**DESCRIPTION OF THE TASK:**
Copy out all lines in the data below containing the string "first".

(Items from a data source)
Start of Block

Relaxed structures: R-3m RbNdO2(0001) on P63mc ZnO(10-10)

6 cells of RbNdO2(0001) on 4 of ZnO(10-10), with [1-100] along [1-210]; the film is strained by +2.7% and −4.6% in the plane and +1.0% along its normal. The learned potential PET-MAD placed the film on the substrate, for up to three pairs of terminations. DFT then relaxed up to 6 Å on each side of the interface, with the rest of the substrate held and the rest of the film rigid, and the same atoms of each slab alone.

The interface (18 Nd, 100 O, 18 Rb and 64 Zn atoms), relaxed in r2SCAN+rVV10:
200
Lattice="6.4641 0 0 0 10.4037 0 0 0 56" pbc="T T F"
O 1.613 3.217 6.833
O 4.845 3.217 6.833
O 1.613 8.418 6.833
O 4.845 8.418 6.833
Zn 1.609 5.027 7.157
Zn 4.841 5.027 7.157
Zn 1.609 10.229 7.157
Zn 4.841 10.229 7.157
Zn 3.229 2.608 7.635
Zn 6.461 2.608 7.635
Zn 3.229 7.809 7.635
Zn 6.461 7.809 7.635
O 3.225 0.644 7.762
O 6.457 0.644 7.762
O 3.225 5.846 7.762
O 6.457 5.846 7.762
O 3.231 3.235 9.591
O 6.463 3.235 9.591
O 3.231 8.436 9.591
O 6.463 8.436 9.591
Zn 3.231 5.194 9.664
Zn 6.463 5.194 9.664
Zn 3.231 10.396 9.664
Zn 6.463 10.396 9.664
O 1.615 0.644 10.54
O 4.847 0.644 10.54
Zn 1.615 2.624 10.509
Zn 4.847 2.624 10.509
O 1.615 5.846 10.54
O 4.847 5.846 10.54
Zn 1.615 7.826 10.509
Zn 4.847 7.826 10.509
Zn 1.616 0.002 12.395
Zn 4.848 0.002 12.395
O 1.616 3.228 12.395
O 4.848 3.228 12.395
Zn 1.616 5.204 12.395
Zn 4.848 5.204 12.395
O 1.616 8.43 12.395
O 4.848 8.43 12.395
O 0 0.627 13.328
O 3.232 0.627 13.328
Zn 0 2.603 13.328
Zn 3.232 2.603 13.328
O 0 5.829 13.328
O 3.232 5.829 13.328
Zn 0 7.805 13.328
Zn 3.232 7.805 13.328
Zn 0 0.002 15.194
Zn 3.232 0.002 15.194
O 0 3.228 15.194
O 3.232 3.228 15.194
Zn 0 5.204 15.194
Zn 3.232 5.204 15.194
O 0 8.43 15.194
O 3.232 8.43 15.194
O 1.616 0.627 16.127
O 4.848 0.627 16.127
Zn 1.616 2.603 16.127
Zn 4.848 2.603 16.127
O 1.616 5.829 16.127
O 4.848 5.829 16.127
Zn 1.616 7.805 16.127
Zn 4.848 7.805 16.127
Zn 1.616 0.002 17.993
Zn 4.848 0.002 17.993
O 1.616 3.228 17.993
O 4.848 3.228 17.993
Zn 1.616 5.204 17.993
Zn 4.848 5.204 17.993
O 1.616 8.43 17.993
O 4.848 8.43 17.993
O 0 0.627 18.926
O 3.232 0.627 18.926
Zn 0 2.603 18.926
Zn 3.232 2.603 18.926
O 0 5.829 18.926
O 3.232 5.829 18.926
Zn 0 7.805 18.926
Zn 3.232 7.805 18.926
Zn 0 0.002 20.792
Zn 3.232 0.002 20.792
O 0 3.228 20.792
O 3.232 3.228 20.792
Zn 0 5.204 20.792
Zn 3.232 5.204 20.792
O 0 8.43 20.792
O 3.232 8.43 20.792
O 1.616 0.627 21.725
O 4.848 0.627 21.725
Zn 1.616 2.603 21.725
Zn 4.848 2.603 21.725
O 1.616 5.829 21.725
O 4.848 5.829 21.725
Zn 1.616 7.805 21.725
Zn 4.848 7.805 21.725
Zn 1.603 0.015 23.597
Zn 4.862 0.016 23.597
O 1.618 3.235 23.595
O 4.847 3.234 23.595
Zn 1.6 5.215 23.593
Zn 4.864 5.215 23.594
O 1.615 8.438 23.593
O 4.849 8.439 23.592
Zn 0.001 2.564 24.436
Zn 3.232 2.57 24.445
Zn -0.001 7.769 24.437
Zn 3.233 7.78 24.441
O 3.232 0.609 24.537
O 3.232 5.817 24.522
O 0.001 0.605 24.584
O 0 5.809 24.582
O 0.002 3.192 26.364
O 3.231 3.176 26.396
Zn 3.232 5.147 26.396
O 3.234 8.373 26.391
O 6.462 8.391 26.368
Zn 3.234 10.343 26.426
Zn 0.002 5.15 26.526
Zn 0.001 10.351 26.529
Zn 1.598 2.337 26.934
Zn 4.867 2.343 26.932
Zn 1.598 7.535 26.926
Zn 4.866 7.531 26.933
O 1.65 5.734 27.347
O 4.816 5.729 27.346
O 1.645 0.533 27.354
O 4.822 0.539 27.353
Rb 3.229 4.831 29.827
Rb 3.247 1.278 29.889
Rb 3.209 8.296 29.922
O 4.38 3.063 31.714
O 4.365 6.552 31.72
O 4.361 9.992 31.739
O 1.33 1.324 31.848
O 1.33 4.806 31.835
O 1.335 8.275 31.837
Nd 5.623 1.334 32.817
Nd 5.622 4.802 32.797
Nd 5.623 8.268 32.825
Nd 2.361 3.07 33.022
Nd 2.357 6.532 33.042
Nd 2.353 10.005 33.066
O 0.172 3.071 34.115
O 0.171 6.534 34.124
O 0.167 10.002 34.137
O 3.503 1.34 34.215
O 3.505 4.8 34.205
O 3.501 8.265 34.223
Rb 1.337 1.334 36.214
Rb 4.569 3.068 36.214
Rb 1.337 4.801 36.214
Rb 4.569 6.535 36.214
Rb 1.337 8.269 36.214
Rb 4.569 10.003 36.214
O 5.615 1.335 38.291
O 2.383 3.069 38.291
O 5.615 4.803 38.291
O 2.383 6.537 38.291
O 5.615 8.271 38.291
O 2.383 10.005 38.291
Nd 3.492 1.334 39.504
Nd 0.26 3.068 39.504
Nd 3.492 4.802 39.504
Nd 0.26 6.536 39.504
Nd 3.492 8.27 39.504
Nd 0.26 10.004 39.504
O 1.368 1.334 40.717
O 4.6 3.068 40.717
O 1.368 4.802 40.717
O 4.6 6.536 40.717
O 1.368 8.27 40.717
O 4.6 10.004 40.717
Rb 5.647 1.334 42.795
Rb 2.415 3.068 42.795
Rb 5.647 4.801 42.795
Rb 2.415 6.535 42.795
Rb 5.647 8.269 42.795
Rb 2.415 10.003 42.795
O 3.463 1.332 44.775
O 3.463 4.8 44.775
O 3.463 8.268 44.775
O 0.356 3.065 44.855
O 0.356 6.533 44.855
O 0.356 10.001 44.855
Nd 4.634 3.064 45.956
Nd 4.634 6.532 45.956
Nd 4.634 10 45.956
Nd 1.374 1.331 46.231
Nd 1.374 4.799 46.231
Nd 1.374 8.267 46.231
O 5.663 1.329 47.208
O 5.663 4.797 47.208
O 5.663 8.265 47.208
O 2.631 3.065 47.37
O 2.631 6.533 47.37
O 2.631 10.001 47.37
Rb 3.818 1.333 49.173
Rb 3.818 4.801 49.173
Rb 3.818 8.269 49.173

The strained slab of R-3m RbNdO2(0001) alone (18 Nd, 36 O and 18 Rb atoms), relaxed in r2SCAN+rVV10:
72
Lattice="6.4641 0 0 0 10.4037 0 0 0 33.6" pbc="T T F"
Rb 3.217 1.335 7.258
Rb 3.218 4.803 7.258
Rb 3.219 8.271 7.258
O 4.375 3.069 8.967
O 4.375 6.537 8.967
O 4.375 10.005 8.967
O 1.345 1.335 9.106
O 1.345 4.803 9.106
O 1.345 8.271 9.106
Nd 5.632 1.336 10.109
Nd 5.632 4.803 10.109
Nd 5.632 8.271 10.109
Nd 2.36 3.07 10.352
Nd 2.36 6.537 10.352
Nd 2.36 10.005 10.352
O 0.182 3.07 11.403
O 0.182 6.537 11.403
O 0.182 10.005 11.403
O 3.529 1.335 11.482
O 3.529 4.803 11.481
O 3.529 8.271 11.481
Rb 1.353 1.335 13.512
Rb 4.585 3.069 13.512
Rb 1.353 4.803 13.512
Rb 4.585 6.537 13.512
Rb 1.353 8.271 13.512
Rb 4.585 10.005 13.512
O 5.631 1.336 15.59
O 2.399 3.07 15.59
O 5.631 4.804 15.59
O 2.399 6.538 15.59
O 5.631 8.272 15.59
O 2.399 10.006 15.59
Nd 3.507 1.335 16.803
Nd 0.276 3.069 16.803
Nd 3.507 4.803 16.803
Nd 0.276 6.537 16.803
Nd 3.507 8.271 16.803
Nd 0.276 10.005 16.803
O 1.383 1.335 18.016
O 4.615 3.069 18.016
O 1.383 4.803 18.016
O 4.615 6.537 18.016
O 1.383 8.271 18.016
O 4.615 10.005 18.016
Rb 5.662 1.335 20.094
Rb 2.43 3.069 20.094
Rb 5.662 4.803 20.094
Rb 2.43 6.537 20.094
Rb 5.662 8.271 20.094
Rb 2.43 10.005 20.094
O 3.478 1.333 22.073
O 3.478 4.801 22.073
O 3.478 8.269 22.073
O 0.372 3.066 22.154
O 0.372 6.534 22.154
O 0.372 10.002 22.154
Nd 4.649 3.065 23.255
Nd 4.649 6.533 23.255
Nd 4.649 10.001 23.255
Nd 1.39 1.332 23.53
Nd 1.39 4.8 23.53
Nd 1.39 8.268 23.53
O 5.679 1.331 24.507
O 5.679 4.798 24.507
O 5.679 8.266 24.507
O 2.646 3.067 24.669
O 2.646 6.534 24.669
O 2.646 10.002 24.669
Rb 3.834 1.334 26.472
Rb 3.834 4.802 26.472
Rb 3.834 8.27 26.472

End of Block
Start of Block

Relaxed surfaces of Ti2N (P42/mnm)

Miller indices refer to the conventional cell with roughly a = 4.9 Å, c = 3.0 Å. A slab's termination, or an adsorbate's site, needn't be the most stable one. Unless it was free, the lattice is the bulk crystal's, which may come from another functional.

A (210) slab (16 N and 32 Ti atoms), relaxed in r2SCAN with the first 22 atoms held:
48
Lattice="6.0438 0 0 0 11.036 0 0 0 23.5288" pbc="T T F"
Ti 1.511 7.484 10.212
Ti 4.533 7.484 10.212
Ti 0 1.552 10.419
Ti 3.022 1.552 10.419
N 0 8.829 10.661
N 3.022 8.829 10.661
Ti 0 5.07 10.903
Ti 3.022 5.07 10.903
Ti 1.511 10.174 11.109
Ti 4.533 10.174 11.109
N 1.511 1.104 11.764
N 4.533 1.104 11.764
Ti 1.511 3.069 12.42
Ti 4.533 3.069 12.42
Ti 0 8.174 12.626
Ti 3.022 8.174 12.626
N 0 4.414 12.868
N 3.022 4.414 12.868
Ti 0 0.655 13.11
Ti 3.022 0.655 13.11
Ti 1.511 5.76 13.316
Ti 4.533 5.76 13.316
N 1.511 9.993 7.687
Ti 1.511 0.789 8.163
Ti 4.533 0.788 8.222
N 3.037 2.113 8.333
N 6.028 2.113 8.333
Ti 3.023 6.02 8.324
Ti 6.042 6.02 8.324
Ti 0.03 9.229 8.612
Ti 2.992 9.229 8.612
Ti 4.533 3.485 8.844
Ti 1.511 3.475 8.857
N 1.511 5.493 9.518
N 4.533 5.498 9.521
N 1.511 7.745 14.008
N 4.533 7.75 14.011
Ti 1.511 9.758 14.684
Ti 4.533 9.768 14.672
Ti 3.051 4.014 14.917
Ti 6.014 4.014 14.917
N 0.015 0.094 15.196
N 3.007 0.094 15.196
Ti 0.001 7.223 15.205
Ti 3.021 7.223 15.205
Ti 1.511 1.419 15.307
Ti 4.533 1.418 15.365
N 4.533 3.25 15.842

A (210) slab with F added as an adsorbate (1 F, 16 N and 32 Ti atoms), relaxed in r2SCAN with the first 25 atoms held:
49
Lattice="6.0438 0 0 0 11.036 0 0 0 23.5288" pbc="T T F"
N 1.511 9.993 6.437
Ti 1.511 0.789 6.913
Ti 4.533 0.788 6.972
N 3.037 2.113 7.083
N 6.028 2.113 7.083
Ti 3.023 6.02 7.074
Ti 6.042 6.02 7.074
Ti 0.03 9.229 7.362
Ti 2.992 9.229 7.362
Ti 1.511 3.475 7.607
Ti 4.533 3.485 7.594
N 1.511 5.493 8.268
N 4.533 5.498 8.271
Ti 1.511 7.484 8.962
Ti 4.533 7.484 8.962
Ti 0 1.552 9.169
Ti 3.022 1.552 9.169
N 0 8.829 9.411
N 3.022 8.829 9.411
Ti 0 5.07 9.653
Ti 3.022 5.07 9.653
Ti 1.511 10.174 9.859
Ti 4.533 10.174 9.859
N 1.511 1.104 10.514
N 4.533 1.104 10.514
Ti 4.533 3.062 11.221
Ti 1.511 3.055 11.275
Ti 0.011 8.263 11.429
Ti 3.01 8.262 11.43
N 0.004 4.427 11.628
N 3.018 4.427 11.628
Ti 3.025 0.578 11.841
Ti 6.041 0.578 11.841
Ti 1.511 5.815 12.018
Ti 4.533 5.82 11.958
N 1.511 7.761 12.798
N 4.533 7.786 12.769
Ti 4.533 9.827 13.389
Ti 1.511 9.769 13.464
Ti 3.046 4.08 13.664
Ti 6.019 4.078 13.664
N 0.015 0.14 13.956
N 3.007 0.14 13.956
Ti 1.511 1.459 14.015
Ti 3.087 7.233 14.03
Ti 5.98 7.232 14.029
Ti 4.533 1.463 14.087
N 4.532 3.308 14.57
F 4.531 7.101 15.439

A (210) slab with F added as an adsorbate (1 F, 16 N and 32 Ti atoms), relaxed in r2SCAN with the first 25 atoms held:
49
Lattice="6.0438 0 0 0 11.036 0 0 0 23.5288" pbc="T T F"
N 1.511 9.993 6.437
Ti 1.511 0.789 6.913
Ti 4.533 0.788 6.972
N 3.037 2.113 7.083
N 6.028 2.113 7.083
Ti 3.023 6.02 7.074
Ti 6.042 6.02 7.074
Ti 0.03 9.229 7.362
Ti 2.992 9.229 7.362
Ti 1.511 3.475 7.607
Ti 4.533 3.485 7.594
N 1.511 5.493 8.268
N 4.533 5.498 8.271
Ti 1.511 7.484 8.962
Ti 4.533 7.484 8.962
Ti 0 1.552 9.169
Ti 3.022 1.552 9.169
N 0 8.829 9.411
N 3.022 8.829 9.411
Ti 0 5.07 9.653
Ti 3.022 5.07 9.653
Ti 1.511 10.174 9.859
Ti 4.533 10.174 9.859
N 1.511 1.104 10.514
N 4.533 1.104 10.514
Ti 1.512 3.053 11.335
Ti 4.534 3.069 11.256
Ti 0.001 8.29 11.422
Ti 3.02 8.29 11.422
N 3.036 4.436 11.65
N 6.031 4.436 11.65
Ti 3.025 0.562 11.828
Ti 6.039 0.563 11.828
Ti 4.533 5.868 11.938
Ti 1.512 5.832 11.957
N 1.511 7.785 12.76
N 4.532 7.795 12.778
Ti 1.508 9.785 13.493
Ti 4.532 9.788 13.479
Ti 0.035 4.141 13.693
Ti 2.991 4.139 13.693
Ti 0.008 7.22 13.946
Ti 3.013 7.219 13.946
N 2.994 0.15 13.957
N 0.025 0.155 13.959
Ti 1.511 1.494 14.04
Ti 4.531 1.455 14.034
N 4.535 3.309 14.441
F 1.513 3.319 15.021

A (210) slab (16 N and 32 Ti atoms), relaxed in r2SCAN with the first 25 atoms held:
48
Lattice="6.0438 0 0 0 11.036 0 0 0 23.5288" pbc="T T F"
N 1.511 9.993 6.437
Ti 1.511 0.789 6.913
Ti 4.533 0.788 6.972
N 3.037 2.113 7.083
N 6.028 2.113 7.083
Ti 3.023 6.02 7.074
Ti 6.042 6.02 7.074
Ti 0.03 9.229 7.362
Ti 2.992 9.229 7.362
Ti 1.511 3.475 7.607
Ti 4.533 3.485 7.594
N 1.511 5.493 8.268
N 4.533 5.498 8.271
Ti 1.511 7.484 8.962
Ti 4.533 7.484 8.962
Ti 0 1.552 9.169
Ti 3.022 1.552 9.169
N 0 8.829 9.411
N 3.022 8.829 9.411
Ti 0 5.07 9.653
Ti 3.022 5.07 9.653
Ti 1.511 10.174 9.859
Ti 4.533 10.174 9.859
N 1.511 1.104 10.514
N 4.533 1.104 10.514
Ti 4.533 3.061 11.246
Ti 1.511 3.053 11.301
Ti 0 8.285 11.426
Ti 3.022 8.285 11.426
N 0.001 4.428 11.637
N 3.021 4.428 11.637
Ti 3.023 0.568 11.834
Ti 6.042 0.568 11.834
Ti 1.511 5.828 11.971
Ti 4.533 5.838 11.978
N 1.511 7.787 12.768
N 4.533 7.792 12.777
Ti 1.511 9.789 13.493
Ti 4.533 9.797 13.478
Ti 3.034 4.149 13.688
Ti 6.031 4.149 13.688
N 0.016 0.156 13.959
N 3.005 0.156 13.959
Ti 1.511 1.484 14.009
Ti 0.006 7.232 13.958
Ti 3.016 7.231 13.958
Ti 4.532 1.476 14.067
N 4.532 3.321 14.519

End of Block

**RESPONSE AREA:**
A (210) slab (16 N and 32 Ti atoms), relaxed in r2SCAN with the first 22 atoms held:
A (210) slab with F added as an adsorbate (1 F, 16 N and 32 Ti atoms), relaxed in r2SCAN with the first 25 atoms held:
A (210) slab with F added as an adsorbate (1 F, 16 N and 32 Ti atoms), relaxed in r2SCAN with the first 25 atoms held:
A (210) slab (16 N and 32 Ti atoms), relaxed in r2SCAN with the first 25 atoms held:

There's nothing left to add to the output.